| TASK TO CARRY OUT |
Within the entries below, find the portion that opens with the line containing "CoCrB (space group No. 69)" and closes with the line containing "0.434 states/eV per atom". Retype that portion exactly and only.

#### PROVIDED INFORMATION ####

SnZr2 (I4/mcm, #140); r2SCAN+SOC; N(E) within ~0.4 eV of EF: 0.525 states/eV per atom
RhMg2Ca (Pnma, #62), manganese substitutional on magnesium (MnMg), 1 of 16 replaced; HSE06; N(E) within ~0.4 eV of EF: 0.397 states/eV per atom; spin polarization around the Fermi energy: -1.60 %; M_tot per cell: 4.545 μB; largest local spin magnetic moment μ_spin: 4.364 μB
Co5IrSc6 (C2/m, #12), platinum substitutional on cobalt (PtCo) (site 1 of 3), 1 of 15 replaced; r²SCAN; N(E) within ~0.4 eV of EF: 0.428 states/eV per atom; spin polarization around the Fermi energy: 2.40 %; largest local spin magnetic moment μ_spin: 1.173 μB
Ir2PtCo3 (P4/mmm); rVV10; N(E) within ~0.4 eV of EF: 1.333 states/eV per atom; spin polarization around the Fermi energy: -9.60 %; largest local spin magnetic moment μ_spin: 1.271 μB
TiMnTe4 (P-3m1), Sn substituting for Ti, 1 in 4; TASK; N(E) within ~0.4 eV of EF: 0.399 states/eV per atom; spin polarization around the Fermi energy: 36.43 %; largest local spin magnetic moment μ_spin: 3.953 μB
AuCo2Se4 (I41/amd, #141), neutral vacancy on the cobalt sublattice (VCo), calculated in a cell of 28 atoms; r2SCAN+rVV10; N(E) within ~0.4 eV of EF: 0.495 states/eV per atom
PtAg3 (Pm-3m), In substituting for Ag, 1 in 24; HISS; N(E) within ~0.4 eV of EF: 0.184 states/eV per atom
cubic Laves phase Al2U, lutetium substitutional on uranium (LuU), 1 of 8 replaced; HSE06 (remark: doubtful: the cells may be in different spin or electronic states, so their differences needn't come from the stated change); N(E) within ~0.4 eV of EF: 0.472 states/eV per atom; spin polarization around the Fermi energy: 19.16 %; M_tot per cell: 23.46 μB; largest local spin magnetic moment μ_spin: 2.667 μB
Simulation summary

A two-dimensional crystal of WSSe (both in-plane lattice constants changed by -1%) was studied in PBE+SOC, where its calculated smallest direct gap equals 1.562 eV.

####
#### PROVIDED INFORMATION ####

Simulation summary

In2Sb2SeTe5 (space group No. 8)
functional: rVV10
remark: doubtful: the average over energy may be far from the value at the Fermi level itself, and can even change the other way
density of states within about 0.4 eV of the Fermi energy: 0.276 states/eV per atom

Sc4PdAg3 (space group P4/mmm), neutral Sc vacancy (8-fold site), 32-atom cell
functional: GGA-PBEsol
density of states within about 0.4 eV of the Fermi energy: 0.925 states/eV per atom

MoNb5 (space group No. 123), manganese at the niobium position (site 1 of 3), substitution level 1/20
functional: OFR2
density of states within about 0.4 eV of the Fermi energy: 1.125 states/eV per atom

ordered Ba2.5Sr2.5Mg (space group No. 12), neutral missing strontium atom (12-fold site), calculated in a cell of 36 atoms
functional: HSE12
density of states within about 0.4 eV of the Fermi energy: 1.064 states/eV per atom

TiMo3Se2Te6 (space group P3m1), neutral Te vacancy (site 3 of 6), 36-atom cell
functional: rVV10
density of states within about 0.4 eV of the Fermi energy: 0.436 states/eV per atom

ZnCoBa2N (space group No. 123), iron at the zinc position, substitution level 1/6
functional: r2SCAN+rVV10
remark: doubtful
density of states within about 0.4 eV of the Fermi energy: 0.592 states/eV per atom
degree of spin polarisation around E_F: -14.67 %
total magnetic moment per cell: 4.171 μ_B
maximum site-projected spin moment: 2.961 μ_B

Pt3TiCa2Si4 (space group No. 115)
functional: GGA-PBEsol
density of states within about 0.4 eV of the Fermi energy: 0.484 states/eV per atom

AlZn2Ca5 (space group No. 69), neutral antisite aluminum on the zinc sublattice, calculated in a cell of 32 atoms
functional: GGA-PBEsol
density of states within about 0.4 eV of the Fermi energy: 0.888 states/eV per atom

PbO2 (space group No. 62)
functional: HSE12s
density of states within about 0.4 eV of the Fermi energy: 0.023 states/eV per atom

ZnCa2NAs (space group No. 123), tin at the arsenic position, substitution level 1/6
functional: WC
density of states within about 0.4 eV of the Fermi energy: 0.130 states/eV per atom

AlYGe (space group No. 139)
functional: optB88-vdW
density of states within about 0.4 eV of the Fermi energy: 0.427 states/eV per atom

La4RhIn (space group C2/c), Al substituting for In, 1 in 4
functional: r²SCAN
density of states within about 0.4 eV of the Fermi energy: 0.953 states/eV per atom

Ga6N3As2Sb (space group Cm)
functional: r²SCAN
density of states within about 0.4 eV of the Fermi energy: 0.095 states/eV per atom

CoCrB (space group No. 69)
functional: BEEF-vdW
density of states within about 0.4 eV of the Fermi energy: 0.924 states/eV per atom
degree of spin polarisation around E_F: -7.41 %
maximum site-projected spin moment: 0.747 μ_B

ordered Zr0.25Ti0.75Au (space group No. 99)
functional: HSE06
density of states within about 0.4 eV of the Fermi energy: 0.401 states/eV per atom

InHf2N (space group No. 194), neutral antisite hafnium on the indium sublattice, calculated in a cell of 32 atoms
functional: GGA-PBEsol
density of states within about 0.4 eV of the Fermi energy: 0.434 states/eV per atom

####

| ANSWER BOX |
CoCrB (space group No. 69)
functional: BEEF-vdW
density of states within about 0.4 eV of the Fermi energy: 0.924 states/eV per atom
degree of spin polarisation around E_F: -7.41 %
maximum site-projected spin moment: 0.747 μ_B

ordered Zr0.25Ti0.75Au (space group No. 99)
functional: HSE06
density of states within about 0.4 eV of the Fermi energy: 0.401 states/eV per atom

InHf2N (space group No. 194), neutral antisite hafnium on the indium sublattice, calculated in a cell of 32 atoms
functional: GGA-PBEsol
density of states within about 0.4 eV of the Fermi energy: 0.434 states/eV per atom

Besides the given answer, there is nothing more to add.